Aim of the task>
Please write out exactly the lines of the data below from the line holding "interface between Sc0.8Zn0.2O1.4" through the line holding "interface between HfN0.19O1.71", and leave out the rest.

The data>

amorphous Hf0.9Ga0.1O1.95 on GaN by ML-r²SCAN with hybrid band edges (remark: a learned potential made the glass; this method failed a lab check) → conduction-edge offset (barrier for electrons) 1.8 eV
interface between Sc0.8Zn0.2O1.4 and MoSe2 monolayer by ML-r²SCAN with hybrid band edges (remark: a learned potential made the glass; this method failed a lab check) → conduction-edge offset (barrier for electrons) 2.3 eV
amorphous Si0.6Ca0.4O1.6 on SiGe by ML-r²SCAN with hybrid band edges (remark: a learned potential made the glass; this method failed a lab check) → conduction-edge offset (barrier for electrons) 2.9 eV
interface between HfN0.19O1.71 and Si by ML-r²SCAN with hybrid band edges (remark: a learned potential made the glass; this method failed a lab check) → conduction-edge offset (barrier for electrons) 1.4 eV
interface between Hf0.8La0.2O1.38N0.35 and InAlAs2 by ML-r²SCAN with hybrid band edges (remark: a learned potential made the glass; this method failed a lab check) → conduction-edge offset (barrier for electrons) 1.5 eV
interface between Si0.9Y0.1O1.95 and InAlAs2 by ML-r²SCAN with hybrid band edges (remark: a learned potential made the glass; this method failed a lab check) → conduction-edge offset (barrier for electrons) 3.2 eV
interface between Nd0.6Si0.4O1.7 and InGaAs2 by ML-r²SCAN with hybrid band edges (remark: a learned potential made the glass; this method failed a lab check; 4f levels left out) → conduction-edge offset (barrier for electrons) 3.3 eV
interface between Mg0.7Y0.3O1.15 and GaN by ML-r²SCAN with hybrid band edges (remark: a learned potential made the glass; this method failed a lab check) → conduction-edge offset (barrier for electrons) 1.1 eV
interface between Ti0.9Sr0.1O1.9 and MoTe2 monolayer by ML-r²SCAN with hybrid band edges (remark: a learned potential made the glass; this method failed a lab check) → conduction-edge offset (barrier for electrons) 0.2 eV
interface between Ga0.8Hf0.2O1.6 and MoS2 monolayer by ML-r²SCAN with hybrid band edges (remark: a learned potential made the glass; this method failed a lab check) → conduction-edge offset (barrier for electrons) 0.7 eV
amorphous Ca0.9Hf0.1O1.1 on Si by ML-r²SCAN with hybrid band edges (remark: a learned potential made the glass; this method failed a lab check) → conduction-edge offset (barrier for electrons) 1.2 eV
amorphous Al0.8Sc0.2O1.5 on Si by ML-r²SCAN with hybrid band edges (remark: a learned potential made the glass; this method failed a lab check) → conduction-edge offset (barrier for electrons) 1.7 eV
interface between La0.6P0.4O1.9 and WS2 monolayer by ML-r²SCAN with hybrid band edges (remark: a learned potential made the glass; this method failed a lab check) → conduction-edge offset (barrier for electrons) 3.4 eV
interface between Zr0.8La0.2O1.9 and GaN by ML-r²SCAN with hybrid band edges (remark: a learned potential made the glass; this method failed a lab check) → conduction-edge offset (barrier for electrons) 1.5 eV
interface between Zr0.8Sr0.2O1.8 and WSe2 monolayer by ML-r²SCAN with hybrid band edges (remark: a learned potential made the glass; this method failed a lab check) → conduction-edge offset (barrier for electrons) 2.0 eV
interface between Tm0.7Si0.3O1.41N0.16 and GaN by ML-r²SCAN with hybrid band edges (remark: a learned potential made the glass; this method failed a lab check; 4f levels left out) → conduction-edge offset (barrier for electrons) 2.1 eV
interface between Dy0.9B0.1O0.91N0.39 and 4H-SiC by ML-r²SCAN with hybrid band edges (remark: a learned potential made the glass; this method failed a lab check; 4f levels left out) → conduction-edge offset (barrier for electrons) -0.2 eV
interface between Ga2O3 and 3C-SiC by ML-r²SCAN with hybrid band edges (remark: a learned potential made the glass; this method failed a lab check) → conduction-edge offset (barrier for electrons) -0.2 eV
interface between La0.9Hf0.1O1.13N0.28 and 4H-SiC by ML-r²SCAN with hybrid band edges (remark: a learned potential made the glass; this method failed a lab check) → conduction-edge offset (barrier for electrons) -0.1 eV
interface between Pr0.9Hf0.1O1.55 and 4H-SiC by ML-r²SCAN with hybrid band edges (remark: a learned potential made the glass; this method failed a lab check; 4f levels left out) → conduction-edge offset (barrier for electrons) -0.1 eV
interface between Be0.8Ti0.2O1.2 and Ga2AsSb by ML-r²SCAN with hybrid band edges (remark: a learned potential made the glass; this method failed a lab check) → conduction-edge offset (barrier for electrons) 2.1 eV
interface between Al0.7Sr0.3O1.35 and GaN by ML-r²SCAN with hybrid band edges (remark: a learned potential made the glass; this method failed a lab check) → conduction-edge offset (barrier for electrons) 2.3 eV
interface between La0.6Al0.4O1.5 and MoS2 monolayer by ML-r²SCAN with hybrid band edges (remark: a learned potential made the glass; this method failed a lab check) → conduction-edge offset (barrier for electrons) 3.5 eV
amorphous Zn0.6Y0.4O0.73N0.31 on 4H-SiC by ML-r²SCAN with hybrid band edges (remark: a learned potential made the glass; this method failed a lab check) → conduction-edge offset (barrier for electrons) -1.2 eV
interface between Ti0.6Ga0.4O1.8 and 4H-SiC by ML-r²SCAN with hybrid band edges (remark: a learned potential made the glass; this method failed a lab check) → conduction-edge offset (barrier for electrons) -0.1 eV
interface between B0.8Tm0.2O1.5 and MoS2 monolayer by ML-r²SCAN with hybrid band edges (remark: a learned potential made the glass; this method failed a lab check; 4f levels left out) → conduction-edge offset (barrier for electrons) 3.2 eV
interface between Si0.6Mg0.4O1.16N0.29 and GaN by ML-r²SCAN with hybrid band edges (remark: a learned potential made the glass; this method failed a lab check) → conduction-edge offset (barrier for electrons) 2.8 eV
amorphous Y0.8La0.2O1.5 on Ge by ML-r²SCAN with hybrid band edges (remark: a learned potential made the glass; this method failed a lab check) → conduction-edge offset (barrier for electrons) 2.5 eV
interface between Ga0.8B0.2O1.5 and GaN by ML-r²SCAN with hybrid band edges (remark: a learned potential made the glass; this method failed a lab check) → conduction-edge offset (barrier for electrons) 0.9 eV
interface between Ta0.9Y0.1O2.4 and 4H-SiC by ML-r²SCAN with hybrid band edges (remark: a learned potential made the glass; this method failed a lab check) → conduction-edge offset (barrier for electrons) 0.3 eV
amorphous Sr0.6Pr0.4O1.2 on 4H-SiC by ML-r²SCAN with hybrid band edges (remark: a learned potential made the glass; this method failed a lab check; 4f levels left out) → conduction-edge offset (barrier for electrons) -0.5 eV
interface between Si0.7La0.3O1.85 and 4H-SiC by ML-r²SCAN with hybrid band edges (remark: a learned potential made the glass; this method failed a lab check) → conduction-edge offset (barrier for electrons) 2.3 eV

Task response>
interface between Sc0.8Zn0.2O1.4 and MoSe2 monolayer by ML-r²SCAN with hybrid band edges (remark: a learned potential made the glass; this method failed a lab check) → conduction-edge offset (barrier for electrons) 2.3 eV
amorphous Si0.6Ca0.4O1.6 on SiGe by ML-r²SCAN with hybrid band edges (remark: a learned potential made the glass; this method failed a lab check) → conduction-edge offset (barrier for electrons) 2.9 eV
interface between HfN0.19O1.71 and Si by ML-r²SCAN with hybrid band edges (remark: a learned potential made the glass; this method failed a lab check) → conduction-edge offset (barrier for electrons) 1.4 eV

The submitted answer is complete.